__TASK BRIEF__: Report back every line below that carries the word "occupancy".

__DATASET RECORDS__:
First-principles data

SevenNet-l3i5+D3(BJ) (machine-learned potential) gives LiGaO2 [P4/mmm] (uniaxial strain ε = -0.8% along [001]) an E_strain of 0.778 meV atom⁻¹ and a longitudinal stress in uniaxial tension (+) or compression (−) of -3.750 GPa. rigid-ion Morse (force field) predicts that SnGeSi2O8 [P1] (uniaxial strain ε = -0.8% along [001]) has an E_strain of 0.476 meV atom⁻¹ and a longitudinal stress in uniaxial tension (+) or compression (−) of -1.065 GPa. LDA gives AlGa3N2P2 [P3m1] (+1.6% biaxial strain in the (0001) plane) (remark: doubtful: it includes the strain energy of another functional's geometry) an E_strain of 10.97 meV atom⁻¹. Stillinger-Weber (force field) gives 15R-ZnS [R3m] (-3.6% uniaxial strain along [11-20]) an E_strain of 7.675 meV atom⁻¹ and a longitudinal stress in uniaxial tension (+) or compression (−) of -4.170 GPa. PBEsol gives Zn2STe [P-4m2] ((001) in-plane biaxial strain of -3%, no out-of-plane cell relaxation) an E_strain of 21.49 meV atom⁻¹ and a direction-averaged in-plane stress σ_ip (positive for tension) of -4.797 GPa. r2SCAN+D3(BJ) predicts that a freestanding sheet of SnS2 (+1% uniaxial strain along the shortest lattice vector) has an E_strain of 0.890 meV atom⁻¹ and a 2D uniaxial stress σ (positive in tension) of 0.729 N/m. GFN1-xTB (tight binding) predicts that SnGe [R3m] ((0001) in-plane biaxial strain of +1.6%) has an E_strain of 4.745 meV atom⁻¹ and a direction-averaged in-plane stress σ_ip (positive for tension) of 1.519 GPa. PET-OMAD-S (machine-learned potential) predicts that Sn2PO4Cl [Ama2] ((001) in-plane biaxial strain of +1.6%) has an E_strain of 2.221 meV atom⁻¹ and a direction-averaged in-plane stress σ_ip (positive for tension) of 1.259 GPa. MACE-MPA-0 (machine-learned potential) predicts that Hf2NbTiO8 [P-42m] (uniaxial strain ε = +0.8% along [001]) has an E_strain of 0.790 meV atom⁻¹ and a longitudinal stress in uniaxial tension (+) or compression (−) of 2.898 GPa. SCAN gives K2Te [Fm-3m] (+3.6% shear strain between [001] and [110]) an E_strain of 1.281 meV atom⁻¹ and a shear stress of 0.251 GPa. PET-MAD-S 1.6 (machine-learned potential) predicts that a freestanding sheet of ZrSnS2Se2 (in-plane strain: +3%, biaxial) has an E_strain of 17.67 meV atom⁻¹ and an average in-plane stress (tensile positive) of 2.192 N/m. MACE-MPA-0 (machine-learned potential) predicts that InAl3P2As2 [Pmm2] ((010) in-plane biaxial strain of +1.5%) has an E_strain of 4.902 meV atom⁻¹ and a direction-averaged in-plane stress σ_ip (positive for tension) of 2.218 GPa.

* * *

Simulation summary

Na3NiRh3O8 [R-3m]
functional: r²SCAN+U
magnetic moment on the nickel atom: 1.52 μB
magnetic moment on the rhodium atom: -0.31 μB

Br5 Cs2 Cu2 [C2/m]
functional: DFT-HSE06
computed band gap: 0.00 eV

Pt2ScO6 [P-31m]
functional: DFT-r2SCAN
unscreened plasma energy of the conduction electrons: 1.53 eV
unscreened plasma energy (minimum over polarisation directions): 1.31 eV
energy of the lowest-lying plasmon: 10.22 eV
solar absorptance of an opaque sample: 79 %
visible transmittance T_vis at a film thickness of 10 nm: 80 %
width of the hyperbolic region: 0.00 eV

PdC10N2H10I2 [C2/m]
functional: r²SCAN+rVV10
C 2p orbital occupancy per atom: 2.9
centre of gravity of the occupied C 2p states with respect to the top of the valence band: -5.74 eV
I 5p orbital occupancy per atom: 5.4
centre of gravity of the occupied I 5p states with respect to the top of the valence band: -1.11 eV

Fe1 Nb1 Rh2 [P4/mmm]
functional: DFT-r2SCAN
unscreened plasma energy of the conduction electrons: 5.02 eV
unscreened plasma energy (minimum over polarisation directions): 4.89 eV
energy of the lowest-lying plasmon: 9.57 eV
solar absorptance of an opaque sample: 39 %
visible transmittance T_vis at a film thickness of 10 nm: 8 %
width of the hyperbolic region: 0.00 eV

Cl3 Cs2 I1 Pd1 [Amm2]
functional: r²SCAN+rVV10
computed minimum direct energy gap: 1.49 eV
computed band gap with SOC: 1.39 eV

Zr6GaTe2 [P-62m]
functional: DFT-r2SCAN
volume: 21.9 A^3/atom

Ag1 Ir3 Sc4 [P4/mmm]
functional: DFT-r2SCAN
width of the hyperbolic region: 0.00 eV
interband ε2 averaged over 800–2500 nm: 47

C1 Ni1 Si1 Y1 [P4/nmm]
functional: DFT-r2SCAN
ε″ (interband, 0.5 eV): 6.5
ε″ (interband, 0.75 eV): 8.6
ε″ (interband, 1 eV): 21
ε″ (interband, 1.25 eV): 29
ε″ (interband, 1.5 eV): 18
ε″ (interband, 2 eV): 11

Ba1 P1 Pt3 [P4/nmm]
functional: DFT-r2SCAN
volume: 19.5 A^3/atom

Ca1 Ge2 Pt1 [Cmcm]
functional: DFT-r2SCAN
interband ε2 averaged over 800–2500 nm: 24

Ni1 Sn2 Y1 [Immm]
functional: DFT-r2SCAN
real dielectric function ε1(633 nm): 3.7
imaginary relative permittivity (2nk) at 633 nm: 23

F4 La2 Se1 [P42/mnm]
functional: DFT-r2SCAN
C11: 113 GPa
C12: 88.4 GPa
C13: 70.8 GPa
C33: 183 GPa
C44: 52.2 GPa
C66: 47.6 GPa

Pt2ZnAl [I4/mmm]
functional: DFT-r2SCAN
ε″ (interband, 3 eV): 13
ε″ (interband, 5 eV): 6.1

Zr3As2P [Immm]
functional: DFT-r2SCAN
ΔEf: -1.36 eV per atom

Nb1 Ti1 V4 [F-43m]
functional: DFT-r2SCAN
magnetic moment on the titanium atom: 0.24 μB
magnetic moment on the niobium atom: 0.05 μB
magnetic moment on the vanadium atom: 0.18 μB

---

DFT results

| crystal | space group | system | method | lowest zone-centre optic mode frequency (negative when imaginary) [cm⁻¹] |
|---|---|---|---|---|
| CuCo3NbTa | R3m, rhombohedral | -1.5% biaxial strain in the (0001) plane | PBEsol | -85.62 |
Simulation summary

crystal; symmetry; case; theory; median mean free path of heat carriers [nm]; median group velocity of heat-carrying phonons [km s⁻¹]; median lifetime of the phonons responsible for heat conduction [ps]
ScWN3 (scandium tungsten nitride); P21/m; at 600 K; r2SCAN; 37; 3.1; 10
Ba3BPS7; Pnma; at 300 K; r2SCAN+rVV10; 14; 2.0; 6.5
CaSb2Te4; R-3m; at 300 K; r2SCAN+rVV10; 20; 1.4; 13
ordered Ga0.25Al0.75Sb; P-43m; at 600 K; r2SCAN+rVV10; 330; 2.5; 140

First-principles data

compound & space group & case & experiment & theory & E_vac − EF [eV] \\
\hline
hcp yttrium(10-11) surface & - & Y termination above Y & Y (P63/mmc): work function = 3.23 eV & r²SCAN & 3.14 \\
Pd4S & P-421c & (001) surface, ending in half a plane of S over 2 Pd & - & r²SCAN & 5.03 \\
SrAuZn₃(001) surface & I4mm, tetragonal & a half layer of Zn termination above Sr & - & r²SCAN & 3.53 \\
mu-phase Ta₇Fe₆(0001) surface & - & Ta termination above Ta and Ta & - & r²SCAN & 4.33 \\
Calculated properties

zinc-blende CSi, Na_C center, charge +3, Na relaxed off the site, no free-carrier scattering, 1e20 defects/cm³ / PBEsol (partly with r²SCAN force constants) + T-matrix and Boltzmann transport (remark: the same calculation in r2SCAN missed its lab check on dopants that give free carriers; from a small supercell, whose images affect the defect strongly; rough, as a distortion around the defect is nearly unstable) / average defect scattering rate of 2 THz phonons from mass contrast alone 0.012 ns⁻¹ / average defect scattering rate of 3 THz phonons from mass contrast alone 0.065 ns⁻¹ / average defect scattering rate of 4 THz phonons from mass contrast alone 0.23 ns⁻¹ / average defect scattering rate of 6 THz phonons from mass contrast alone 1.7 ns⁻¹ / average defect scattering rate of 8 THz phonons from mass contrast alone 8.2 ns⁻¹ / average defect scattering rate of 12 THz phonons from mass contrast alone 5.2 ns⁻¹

__SOLUTION BELOW__:
C 2p orbital occupancy per atom: 2.9
I 5p orbital occupancy per atom: 5.4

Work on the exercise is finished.